YOUR GOAL: Set down the lines of the data exactly, starting at the first and stopping after the line containing "function 3.97 eV".

Data entries
+ + + + +
A fitted model's guesses for possibly hypothetical materials.

HfO$_{2}$ with a crystalline V$_{3}$TiN$_{4}$ metal gate by ML-r2SCAN (remark: a learned potential made the glass; this method failed a lab check) => effective metal work function 3.97 eV
SiO$_{2}$ with an AgCd metal gate by ML-r2SCAN (remark: a learned potential made the glass; this method failed a lab check) => effective metal work function 3.88 eV
HfSiO$_{4}$ with an Al$_{3}$Ru metal gate by ML-r2SCAN (remark: a learned potential made the glass; this method failed a lab check) => effective metal work function 3.94 eV
SiO$_{2}$ with a Hf$_{3}$Ca metal gate by ML-r2SCAN (remark: a learned potential made the glass; this method failed a lab check) => effective metal work function 2.99 eV
ZrO$_{2}$ with a MnW metal gate, interfacial oxygen 7 nm⁻² by ML-r2SCAN (remark: a learned potential made the glass; this method failed a lab check) => effective metal work function 4.51 eV
Al$_{2}$O$_{3}$ with a ZrN metal gate by ML-r2SCAN (remark: a learned potential made the glass; this method failed a lab check) => effective metal work function 3.26 eV
Hf3Ba on amorphous SiO2 by ML-r2SCAN (remark: a learned potential made the glass; this method failed a lab check) => effective metal work function 2.82 eV
PtRh on amorphous HfO2 with 7 O/nm² between them by ML-r2SCAN (remark: a learned potential made the glass; this method failed a lab check) => effective metal work function 6.17 eV
W3Pd on amorphous ZrO2 by ML-r2SCAN (remark: a learned potential made the glass; this method failed a lab check) => effective metal work function 4.16 eV
HfO$_{2}$ with an Y$_{3}$Zr metal gate by ML-r2SCAN (remark: a learned potential made the glass; this method failed a lab check) => effective metal work function 3.31 eV
SiO$_{2}$ with a Zr$_{3}$Si metal gate by ML-r2SCAN (remark: a learned potential made the glass; this method failed a lab check) => effective metal work function 3.70 eV
largely disordered SrY on amorphous Al2O3 with 4.5 O/nm² between them by ML-r2SCAN (remark: a learned potential made the glass; this method failed a lab check) => effective metal work function 3.10 eV
ZrO$_{2}$ with a Zr$_{3}$Mo metal gate by ML-r2SCAN (remark: a learned potential made the glass; this method failed a lab check) => effective metal work function 3.72 eV
SiO$_{2}$ with a Hf$_{3}$Ag metal gate by ML-r2SCAN (remark: a learned potential made the glass; this method failed a lab check) => effective metal work function 3.79 eV
crystalline ZrAlN2 on amorphous Al2O3 with 2 O/nm² between them by ML-r2SCAN (remark: a learned potential made the glass; this method failed a lab check) => effective metal work function 3.17 eV
Al$_{2}$O$_{3}$ with a Co$_{3}$Sc metal gate by ML-r2SCAN (remark: a learned potential made the glass; this method failed a lab check) => effective metal work function 3.72 eV
HfSb on amorphous HfSiO4 with 7 O/nm² between them by ML-r2SCAN (remark: a learned potential made the glass; this method failed a lab check) => effective metal work function 4.34 eV
Bi3Tl on amorphous HfO2 with 4.5 O/nm² between them by ML-r2SCAN (remark: a learned potential made the glass; this method failed a lab check) => effective metal work function 4.92 eV
HfSiO$_{4}$ with a Zn$_{3}$W metal gate, interfacial oxygen 2 nm⁻² by ML-r2SCAN (remark: a learned potential made the glass; this method failed a lab check) => effective metal work function 4.48 eV
ZrO$_{2}$ with an Ir$_{3}$Rh metal gate by ML-r2SCAN (remark: a learned potential made the glass; this method failed a lab check) => effective metal work function 4.81 eV
Al$_{2}$O$_{3}$ with a crystalline Ta$_{3}$HfC$_{4}$ metal gate by ML-r2SCAN (remark: a learned potential made the glass; this method failed a lab check) => effective metal work function 3.79 eV
ZrO$_{2}$ with a crystalline Hf$_{3}$WC$_{4}$ metal gate, interfacial oxygen 2 nm⁻² by ML-r2SCAN (remark: a learned potential made the glass; this method failed a lab check) => effective metal work function 4.46 eV
HfO$_{2}$ with a Re$_{3}$Mn metal gate by ML-r2SCAN (remark: a learned potential made the glass; this method failed a lab check) => effective metal work function 4.05 eV
ZrO$_{2}$ with a largely disordered Hf$_{3}$Ir metal gate, interfacial oxygen 7 nm⁻² by ML-r2SCAN (remark: a learned potential made the glass; this method failed a lab check) => effective metal work function 3.54 eV
Al$_{2}$O$_{3}$ with an IrOs metal gate by ML-r2SCAN (remark: a learned potential made the glass; this method failed a lab check) => effective metal work function 4.76 eV
ZrO$_{2}$ with a Sb$_{3}$Zr metal gate by ML-r2SCAN (remark: a learned potential made the glass; this method failed a lab check) => effective metal work function 4.25 eV
HfO$_{2}$ with a Sb$_{3}$Hf metal gate by ML-r2SCAN (remark: a learned potential made the glass; this method failed a lab check) => effective metal work function 4.17 eV
Al$_{2}$O$_{3}$ with a largely disordered MgRu metal gate, interfacial oxygen 7 nm⁻² by ML-r2SCAN (remark: a learned potential made the glass; this method failed a lab check) => effective metal work function 3.79 eV
HfSiO$_{4}$ with a Pt$_{3}$Cr metal gate, interfacial oxygen 4.5 nm⁻² by ML-r2SCAN (remark: a learned potential made the glass; this method failed a lab check) => effective metal work function 5.82 eV
HfSiO$_{4}$ with a crystalline Ti$_{3}$TaC$_{4}$ metal gate by ML-r2SCAN (remark: a learned potential made the glass; this method failed a lab check) => effective metal work function 4.61 eV
crystalline HfAlN2 on amorphous Al2O3 with 7 O/nm² between them by ML-r2SCAN (remark: a learned potential made the glass; this method failed a lab check) => effective metal work function 4.67 eV
HfSiO$_{4}$ with a WSi$_{3}$ metal gate by ML-r2SCAN (remark: a learned potential made the glass; this method failed a lab check) => effective metal work function 4.37 eV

# ML estimates for real and hypothetical materials

trigonal Ce₈CuHgPbO₂₀ in P3, No. 143, calculated at 300 K by ML-r2SCAN meta-GGA -> phonon thermal conductivity of the isotopically pure crystal 2.43 W/(m·K)
orthorhombic Sr₄SiTeS in I2₁2₁2₁, No. 24, calculated at 300 K by ML-r2SCAN+rVV10 -> phonon thermal conductivity of the isotopically pure crystal 1.30 W/(m·K)
orthorhombic SrSn₂Te₃ in Pmc2₁, No. 26, calculated at 300 K by ML-r2SCAN+rVV10 -> phonon thermal conductivity of the isotopically pure crystal 0.68 W/(m·K)
orthorhombic Y₂OSe₂ in Pnma, No. 62, calculated at 300 K by ML-r2SCAN meta-GGA -> phonon thermal conductivity of the isotopically pure crystal 3.20 W/(m·K)
tetragonal MgZnSnO₄ in P4₁22, No. 91, temperature: 300 by ML-r2SCAN meta-GGA -> isotopically pure average lattice thermal conductivity at 300 K (r2SCAN, BTE) 15.9 W/(m·K)
trigonal Cd₃MgSb₂O₉ in P-3m1, No. 164, calculated at 300 K by ML-r2SCAN meta-GGA -> phonon thermal conductivity of the isotopically pure crystal 4.3 W/(m·K)
orthorhombic ordered Sn₀.₅Ge₀.₅Se in Pmc2₁, No. 26 by ML-r2SCAN meta-GGA -> isotopically pure average lattice thermal conductivity at 300 K (r2SCAN, BTE) 1.90 W/(m·K)
cubic BaSrYSbO₆ in F-43m, No. 216, calculated at 300 K by ML-r2SCAN meta-GGA -> phonon thermal conductivity of the isotopically pure crystal 2.09 W/(m·K)
ScSb15O24 in Pm, at 300 K by ML-r2SCAN meta-GGA -> phonon thermal conductivity of the isotopically pure crystal 1.02 W/(m·K)
rhombohedral Mg₃Sc₄N₆ in R-3m, No. 166, calculated at 300 K by ML-r2SCAN meta-GGA -> phonon thermal conductivity of the isotopically pure crystal 11.8 W/(m·K)
K14Si7Bi2O24 in Cmc21, at 300 K by ML-r2SCAN meta-GGA -> phonon thermal conductivity of the isotopically pure crystal 0.74 W/(m·K)
triclinic AgCrSF₄ in P-1, No. 2, calculated at 300 K by ML-r2SCAN+U -> phonon thermal conductivity of the isotopically pure crystal 1.79 W/(m·K)
tetragonal AgAlI₄ in P-42c, No. 112, calculated at 300 K by ML-r2SCAN+rVV10 -> phonon thermal conductivity of the isotopically pure crystal 0.36 W/(m·K)
Cu6SnMoS8 in F-43m, at 300 K by ML-r2SCAN meta-GGA -> phonon thermal conductivity of the isotopically pure crystal 6.3 W/(m·K)
orthorhombic MgGeN₂ (magnesium germanium nitride) in Pna2₁, No. 33, temperature: 300 by ML-r2SCAN meta-GGA -> isotopically pure average lattice thermal conductivity at 300 K (r2SCAN, BTE) 73 W/(m·K)
LiAsO3 in C2/c, at 300 K by ML-r2SCAN meta-GGA -> phonon thermal conductivity of the isotopically pure crystal 2.17 W/(m·K)
monoclinic GeSi₈As₇ in P2/m, No. 10, temperature: 300 by ML-r2SCAN meta-GGA -> isotopically pure average lattice thermal conductivity at 300 K (r2SCAN, BTE) 27.1 W/(m·K)
monoclinic LiAgCdSnSe₂S₂ in C2, No. 5, temperature: 300 by ML-r2SCAN meta-GGA -> isotopically pure average lattice thermal conductivity at 300 K (r2SCAN, BTE) 1.42 W/(m·K)
monoclinic Rb₂CaUTe₄ in P2/m, No. 10, calculated at 300 K by ML-r2SCAN+rVV10 -> phonon thermal conductivity of the isotopically pure crystal 1.72 W/(m·K)
triclinic LaBi₂O₄At in P-1, No. 2 by ML-r2SCAN+rVV10 -> isotopically pure average lattice thermal conductivity at 300 K (r2SCAN, BTE) 2.61 W/(m·K)
monoclinic Ba₂Cd₃Ge₅S₅O₅ in P2, No. 3, calculated at 300 K by ML-r2SCAN meta-GGA -> phonon thermal conductivity of the isotopically pure crystal 1.01 W/(m·K)
tetragonal RbIn₄As₃Te₂ in P-4m2, No. 115, calculated at 300 K by ML-r2SCAN+rVV10 -> phonon thermal conductivity of the isotopically pure crystal 1.79 W/(m·K)
LaCd3As3 in Pnma by ML-r2SCAN+rVV10 -> isotopically pure average lattice thermal conductivity at 300 K (r2SCAN, BTE) 1.21 W/(m·K)
orthorhombic HfGeS₄ in Amm2, No. 38 by ML-r2SCAN+rVV10 -> isotopically pure average lattice thermal conductivity at 300 K (r2SCAN, BTE) 9.8 W/(m·K)
SrHg2Se3 in Cc by ML-r2SCAN+rVV10 -> isotopically pure average lattice thermal conductivity at 300 K (r2SCAN, BTE) 0.292 W/(m·K)
Rb7ScMoO12 in Cm, at 300 K by ML-r2SCAN meta-GGA -> phonon thermal conductivity of the isotopically pure crystal 0.72 W/(m·K)
monoclinic Sr₂GeSe₄ in P2₁, No. 4, temperature: 300 by ML-r2SCAN+rVV10 -> isotopically pure average lattice thermal conductivity at 300 K (r2SCAN, BTE) 0.55 W/(m·K)
tetragonal Al₄BiSb₃ in I4/m, No. 87 by ML-r2SCAN meta-GGA -> isotopically pure average lattice thermal conductivity at 300 K (r2SCAN, BTE) 17.0 W/(m·K)
Sc4SeS5 in C2/m by ML-r2SCAN meta-GGA -> isotopically pure average lattice thermal conductivity at 300 K (r2SCAN, BTE) 5.2 W/(m·K)
cubic ordered In₀.₁₂₅Ga₀.₈₇₅Sb in F-43m, No. 216, calculated at 300 K by ML-r2SCAN+rVV10 -> phonon thermal conductivity of the isotopically pure crystal 21.8 W/(m·K)
tetragonal BaClF (barium fluorochloride) in P4/nmm, No. 129, calculated at 300 K by ML-r2SCAN meta-GGA -> phonon thermal conductivity of the isotopically pure crystal 2.90 W/(m·K)
hexagonal Cs₄ZnP₂ in P-62m, No. 189, calculated at 300 K by ML-r2SCAN+rVV10 -> phonon thermal conductivity of the isotopically pure crystal 0.61 W/(m·K)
+ + + + +
TASK SOLUTION:
A fitted model's guesses for possibly hypothetical materials.

HfO$_{2}$ with a crystalline V$_{3}$TiN$_{4}$ metal gate by ML-r2SCAN (remark: a learned potential made the glass; this method failed a lab check) => effective metal work function 3.97 eV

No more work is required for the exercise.